§ **Work to complete**
Of all the lines in the entries below, give again exactly those starting at the line containing "zinc-blende AlSb(100)/cubic AgSbF6(100)" and ending at the line containing "TiS2, R-3m, Al-on-Ti", both ends included, and no others.

§ **Task data**
• • • •

ML estimates for possibly hypothetical materials:

formula, space group, case, theory, remark, result
zinc-blende AlSb(100)/cubic AgSbF6(100) heterostructure, -, -, ML-r²SCAN+rVV10 with HSE06 band edges, -, valence offset (film less substrate) 3.1 eV
amorphous B12Fe66P13Zr9, -, -, ML-DFT-r2SCAN, a learned potential made the glass, density 7.0 g/cm³
RuPdZnAl, F-43m, -, ML-DFT-r2SCAN, -, plasma frequency 5.6 eV
Ti4Fe6CoAl, P-3m1, -, ML-PBEsol + SOC, -, resistivity at 300 K 64 μΩ cm
fcc Au(110) on top of orthorhombic ScAlO3(100), -, -, ML-r²SCAN+rVV10 with HSE06 band edges, this method failed a lab check, electron barrier 3.1 eV
InAgV4O12, P21/c, -, ML-DFT-HSE06, -, electronic permittivity 4.2
NaCl(001)/Ni(111) interface, -, -, ML-r²SCAN+rVV10, this method failed a lab check, work of separation 0.5 J/m²
1L-BiOBr supported on HfTe2, -, -, ML-r²SCAN+rVV10, -, unrelaxed work of separation 0.2 J/m²
TiS2, R-3m, Al-on-Ti substitution, ML-r²SCAN+rVV10 with HSE06 band edges, further charges may be stable, transition level above valence band (0/-1) 0.0 eV
Zn3BeS4, P-43m, "Zn vacancy, in the growth that favours it most", ML-r²SCAN+rVV10 with HSE06 band edges, further charges may be stable, formation energy with Fermi level in mid gap 0.6 eV
trigonal Ti3O(10-11)/tetragonal TeO2(100) stack, -, -, ML-r²SCAN+rVV10, this method failed a lab check, work of separation 5.9 J/m²
Ca5Ag3 on Si(001), -, -, ML-r²SCAN with HSE06 band edges, this method failed a lab check, electron barrier 0.2 eV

• • • •

§ **Expected answer**
zinc-blende AlSb(100)/cubic AgSbF6(100) heterostructure, -, -, ML-r²SCAN+rVV10 with HSE06 band edges, -, valence offset (film less substrate) 3.1 eV
amorphous B12Fe66P13Zr9, -, -, ML-DFT-r2SCAN, a learned potential made the glass, density 7.0 g/cm³
RuPdZnAl, F-43m, -, ML-DFT-r2SCAN, -, plasma frequency 5.6 eV
Ti4Fe6CoAl, P-3m1, -, ML-PBEsol + SOC, -, resistivity at 300 K 64 μΩ cm
fcc Au(110) on top of orthorhombic ScAlO3(100), -, -, ML-r²SCAN+rVV10 with HSE06 band edges, this method failed a lab check, electron barrier 3.1 eV
InAgV4O12, P21/c, -, ML-DFT-HSE06, -, electronic permittivity 4.2
NaCl(001)/Ni(111) interface, -, -, ML-r²SCAN+rVV10, this method failed a lab check, work of separation 0.5 J/m²
1L-BiOBr supported on HfTe2, -, -, ML-r²SCAN+rVV10, -, unrelaxed work of separation 0.2 J/m²
TiS2, R-3m, Al-on-Ti substitution, ML-r²SCAN+rVV10 with HSE06 band edges, further charges may be stable, transition level above valence band (0/-1) 0.0 eV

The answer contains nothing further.